### What this task involves:
First find the line with "gas-phase dissociative ionization e⁻ + tBuOH" in the entries below, then set down exactly every line through the line with "gas-phase ion-pair formation e⁻ + SiMe3(CH2tBu)", that line included.

Supplied information: Begin

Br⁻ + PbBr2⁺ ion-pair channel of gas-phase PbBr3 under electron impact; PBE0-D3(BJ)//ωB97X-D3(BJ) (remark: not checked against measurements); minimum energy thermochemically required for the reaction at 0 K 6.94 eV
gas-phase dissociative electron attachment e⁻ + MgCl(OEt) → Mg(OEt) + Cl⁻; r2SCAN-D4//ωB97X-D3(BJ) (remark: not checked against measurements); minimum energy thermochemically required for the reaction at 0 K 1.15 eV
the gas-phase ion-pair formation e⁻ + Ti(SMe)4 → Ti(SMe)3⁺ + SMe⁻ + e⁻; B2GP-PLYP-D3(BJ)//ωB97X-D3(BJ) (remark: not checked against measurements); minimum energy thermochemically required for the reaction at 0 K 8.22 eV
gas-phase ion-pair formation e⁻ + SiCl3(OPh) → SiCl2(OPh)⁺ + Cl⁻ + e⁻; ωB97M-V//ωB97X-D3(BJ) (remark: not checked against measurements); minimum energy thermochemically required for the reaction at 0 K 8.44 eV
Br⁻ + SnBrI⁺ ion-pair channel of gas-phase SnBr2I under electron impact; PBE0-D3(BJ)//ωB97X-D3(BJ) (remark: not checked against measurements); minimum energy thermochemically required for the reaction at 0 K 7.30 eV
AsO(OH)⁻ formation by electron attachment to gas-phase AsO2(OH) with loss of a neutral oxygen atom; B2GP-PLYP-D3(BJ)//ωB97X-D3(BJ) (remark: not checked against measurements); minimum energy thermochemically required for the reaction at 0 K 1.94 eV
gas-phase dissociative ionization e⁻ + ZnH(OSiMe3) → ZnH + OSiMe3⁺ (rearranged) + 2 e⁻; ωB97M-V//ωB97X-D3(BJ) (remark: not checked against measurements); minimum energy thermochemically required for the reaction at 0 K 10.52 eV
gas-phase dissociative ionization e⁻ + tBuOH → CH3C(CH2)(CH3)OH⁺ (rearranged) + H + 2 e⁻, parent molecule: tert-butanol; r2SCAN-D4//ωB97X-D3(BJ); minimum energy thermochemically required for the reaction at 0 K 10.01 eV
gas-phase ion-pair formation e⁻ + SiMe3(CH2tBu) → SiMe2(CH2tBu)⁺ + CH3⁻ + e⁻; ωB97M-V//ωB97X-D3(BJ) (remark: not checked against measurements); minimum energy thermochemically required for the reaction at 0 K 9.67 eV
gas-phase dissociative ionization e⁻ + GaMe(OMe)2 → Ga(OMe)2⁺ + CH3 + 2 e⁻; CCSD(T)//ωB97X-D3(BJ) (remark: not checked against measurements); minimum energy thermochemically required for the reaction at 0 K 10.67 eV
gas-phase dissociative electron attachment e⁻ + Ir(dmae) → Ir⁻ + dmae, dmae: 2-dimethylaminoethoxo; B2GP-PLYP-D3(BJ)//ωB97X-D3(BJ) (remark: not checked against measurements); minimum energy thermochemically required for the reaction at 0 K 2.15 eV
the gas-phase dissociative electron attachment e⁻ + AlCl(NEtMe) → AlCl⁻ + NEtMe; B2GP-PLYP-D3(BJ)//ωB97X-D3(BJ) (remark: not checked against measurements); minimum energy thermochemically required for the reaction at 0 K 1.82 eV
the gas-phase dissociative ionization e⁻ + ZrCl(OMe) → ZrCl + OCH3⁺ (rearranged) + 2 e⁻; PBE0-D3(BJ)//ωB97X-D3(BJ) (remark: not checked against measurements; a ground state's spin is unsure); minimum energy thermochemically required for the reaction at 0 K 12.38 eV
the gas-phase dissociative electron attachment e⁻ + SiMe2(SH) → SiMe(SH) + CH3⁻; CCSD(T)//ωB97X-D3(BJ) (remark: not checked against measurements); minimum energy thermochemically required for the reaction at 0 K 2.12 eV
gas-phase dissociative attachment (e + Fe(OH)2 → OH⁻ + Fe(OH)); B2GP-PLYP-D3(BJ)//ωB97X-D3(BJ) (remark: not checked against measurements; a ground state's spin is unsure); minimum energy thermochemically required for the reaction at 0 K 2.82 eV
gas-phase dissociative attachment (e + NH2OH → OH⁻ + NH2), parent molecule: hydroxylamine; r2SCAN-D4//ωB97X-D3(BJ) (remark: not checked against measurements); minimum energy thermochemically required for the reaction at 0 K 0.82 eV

Supplied information: End

### Result below:
gas-phase dissociative ionization e⁻ + tBuOH → CH3C(CH2)(CH3)OH⁺ (rearranged) + H + 2 e⁻, parent molecule: tert-butanol; r2SCAN-D4//ωB97X-D3(BJ); minimum energy thermochemically required for the reaction at 0 K 10.01 eV
gas-phase ion-pair formation e⁻ + SiMe3(CH2tBu) → SiMe2(CH2tBu)⁺ + CH3⁻ + e⁻; ωB97M-V//ωB97X-D3(BJ) (remark: not checked against measurements); minimum energy thermochemically required for the reaction at 0 K 9.67 eV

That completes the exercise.